Please reproduce each line of the data below exactly as shown.

▶ _Source data_
··········
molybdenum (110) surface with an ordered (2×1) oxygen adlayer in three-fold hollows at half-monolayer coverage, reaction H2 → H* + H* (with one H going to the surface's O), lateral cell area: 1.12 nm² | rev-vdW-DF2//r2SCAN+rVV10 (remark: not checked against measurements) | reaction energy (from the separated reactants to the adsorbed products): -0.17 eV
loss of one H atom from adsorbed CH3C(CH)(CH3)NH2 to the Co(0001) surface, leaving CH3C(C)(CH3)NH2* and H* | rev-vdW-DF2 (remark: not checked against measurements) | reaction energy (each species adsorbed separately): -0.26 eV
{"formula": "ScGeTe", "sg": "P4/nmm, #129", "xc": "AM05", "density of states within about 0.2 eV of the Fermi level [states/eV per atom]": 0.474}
··········
▶ _Final answer_
molybdenum (110) surface with an ordered (2×1) oxygen adlayer in three-fold hollows at half-monolayer coverage, reaction H2 → H* + H* (with one H going to the surface's O), lateral cell area: 1.12 nm² | rev-vdW-DF2//r2SCAN+rVV10 (remark: not checked against measurements) | reaction energy (from the separated reactants to the adsorbed products): -0.17 eV
loss of one H atom from adsorbed CH3C(CH)(CH3)NH2 to the Co(0001) surface, leaving CH3C(C)(CH3)NH2* and H* | rev-vdW-DF2 (remark: not checked against measurements) | reaction energy (each species adsorbed separately): -0.26 eV
{"formula": "ScGeTe", "sg": "P4/nmm, #129", "xc": "AM05", "density of states within about 0.2 eV of the Fermi level [states/eV per atom]": 0.474}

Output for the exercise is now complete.